◆ ACTIVITY:
Give back only the lines from the one with "A: The surface energy is 1.42 J/m²." through the last line of the data, exactly as they appear.
________________________________________
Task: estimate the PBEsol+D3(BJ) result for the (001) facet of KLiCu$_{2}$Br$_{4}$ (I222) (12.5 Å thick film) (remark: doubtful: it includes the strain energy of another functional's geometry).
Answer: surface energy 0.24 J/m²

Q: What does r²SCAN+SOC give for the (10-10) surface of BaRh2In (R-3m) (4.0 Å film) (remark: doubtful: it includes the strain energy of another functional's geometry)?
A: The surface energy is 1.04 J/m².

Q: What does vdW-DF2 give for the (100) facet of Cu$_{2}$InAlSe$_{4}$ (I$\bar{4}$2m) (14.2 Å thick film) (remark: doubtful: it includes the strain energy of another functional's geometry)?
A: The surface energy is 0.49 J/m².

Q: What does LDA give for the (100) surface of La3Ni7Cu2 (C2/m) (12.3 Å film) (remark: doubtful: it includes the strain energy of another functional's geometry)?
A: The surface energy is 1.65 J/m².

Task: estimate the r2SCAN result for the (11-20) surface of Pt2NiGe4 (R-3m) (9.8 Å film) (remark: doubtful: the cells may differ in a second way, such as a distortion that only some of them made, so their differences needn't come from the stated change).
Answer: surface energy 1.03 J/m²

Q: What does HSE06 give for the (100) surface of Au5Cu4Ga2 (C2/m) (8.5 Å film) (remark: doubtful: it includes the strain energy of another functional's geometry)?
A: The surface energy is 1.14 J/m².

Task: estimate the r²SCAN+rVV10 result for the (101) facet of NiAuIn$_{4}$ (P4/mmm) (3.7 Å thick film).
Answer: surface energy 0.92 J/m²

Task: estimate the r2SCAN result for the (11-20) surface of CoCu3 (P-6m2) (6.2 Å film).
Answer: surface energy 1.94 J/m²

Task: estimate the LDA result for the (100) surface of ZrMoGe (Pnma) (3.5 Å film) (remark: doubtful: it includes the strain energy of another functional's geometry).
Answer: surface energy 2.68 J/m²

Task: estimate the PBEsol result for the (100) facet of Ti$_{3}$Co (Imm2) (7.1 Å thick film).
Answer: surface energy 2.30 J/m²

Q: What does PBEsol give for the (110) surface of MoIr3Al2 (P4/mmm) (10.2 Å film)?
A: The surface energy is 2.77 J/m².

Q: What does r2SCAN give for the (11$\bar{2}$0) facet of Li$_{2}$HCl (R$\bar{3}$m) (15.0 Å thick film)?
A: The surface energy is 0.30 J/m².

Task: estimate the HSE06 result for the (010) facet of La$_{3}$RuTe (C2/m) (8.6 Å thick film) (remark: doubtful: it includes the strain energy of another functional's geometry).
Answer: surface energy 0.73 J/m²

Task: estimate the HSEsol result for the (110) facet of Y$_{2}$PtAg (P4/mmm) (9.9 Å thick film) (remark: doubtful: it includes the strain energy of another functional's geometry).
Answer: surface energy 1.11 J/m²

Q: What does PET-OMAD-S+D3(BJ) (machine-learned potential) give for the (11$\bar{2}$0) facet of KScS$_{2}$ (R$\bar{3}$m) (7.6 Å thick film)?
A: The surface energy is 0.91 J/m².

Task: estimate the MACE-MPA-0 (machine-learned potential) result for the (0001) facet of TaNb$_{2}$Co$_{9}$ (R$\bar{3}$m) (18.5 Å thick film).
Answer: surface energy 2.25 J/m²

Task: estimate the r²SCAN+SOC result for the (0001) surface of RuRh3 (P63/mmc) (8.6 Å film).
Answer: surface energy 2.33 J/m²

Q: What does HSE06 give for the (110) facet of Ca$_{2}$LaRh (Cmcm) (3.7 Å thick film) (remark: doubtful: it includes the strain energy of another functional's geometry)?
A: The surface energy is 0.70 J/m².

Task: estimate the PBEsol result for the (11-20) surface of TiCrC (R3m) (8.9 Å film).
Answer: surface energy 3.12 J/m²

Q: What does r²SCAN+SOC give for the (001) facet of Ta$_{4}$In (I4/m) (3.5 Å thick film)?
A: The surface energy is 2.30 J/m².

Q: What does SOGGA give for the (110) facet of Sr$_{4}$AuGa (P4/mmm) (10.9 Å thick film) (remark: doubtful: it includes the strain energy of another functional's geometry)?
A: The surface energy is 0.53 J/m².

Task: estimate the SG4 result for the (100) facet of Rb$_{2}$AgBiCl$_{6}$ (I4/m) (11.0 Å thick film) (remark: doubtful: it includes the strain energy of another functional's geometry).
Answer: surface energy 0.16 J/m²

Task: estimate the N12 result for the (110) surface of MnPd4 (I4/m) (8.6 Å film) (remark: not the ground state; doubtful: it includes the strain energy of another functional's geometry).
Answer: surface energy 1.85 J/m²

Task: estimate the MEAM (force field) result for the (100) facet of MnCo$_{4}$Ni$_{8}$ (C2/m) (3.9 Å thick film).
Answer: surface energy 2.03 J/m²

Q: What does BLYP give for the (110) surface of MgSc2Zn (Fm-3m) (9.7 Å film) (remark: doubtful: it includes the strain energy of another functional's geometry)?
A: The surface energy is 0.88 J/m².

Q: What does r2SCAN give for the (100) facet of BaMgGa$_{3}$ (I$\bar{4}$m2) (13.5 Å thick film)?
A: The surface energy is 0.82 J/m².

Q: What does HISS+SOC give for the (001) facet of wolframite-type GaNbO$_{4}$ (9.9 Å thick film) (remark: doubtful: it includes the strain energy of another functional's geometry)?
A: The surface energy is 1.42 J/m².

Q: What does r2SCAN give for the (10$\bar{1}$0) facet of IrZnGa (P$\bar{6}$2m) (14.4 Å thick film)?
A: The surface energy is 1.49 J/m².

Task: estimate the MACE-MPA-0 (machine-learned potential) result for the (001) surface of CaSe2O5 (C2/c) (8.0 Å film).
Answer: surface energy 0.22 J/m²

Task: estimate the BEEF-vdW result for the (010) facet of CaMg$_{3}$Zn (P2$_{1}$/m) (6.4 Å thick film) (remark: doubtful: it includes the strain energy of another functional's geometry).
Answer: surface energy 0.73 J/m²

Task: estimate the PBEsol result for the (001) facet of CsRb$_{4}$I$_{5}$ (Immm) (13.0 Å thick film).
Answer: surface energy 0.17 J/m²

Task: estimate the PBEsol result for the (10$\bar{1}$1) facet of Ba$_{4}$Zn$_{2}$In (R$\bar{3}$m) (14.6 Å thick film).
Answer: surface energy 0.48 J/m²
________________________________________
◆ EXERCISE RESPONSE:
A: The surface energy is 1.42 J/m².

Q: What does r2SCAN give for the (10$\bar{1}$0) facet of IrZnGa (P$\bar{6}$2m) (14.4 Å thick film)?
A: The surface energy is 1.49 J/m².

Task: estimate the MACE-MPA-0 (machine-learned potential) result for the (001) surface of CaSe2O5 (C2/c) (8.0 Å film).
Answer: surface energy 0.22 J/m²

Task: estimate the BEEF-vdW result for the (010) facet of CaMg$_{3}$Zn (P2$_{1}$/m) (6.4 Å thick film) (remark: doubtful: it includes the strain energy of another functional's geometry).
Answer: surface energy 0.73 J/m²

Task: estimate the PBEsol result for the (001) facet of CsRb$_{4}$I$_{5}$ (Immm) (13.0 Å thick film).
Answer: surface energy 0.17 J/m²

Task: estimate the PBEsol result for the (10$\bar{1}$1) facet of Ba$_{4}$Zn$_{2}$In (R$\bar{3}$m) (14.6 Å thick film).
Answer: surface energy 0.48 J/m²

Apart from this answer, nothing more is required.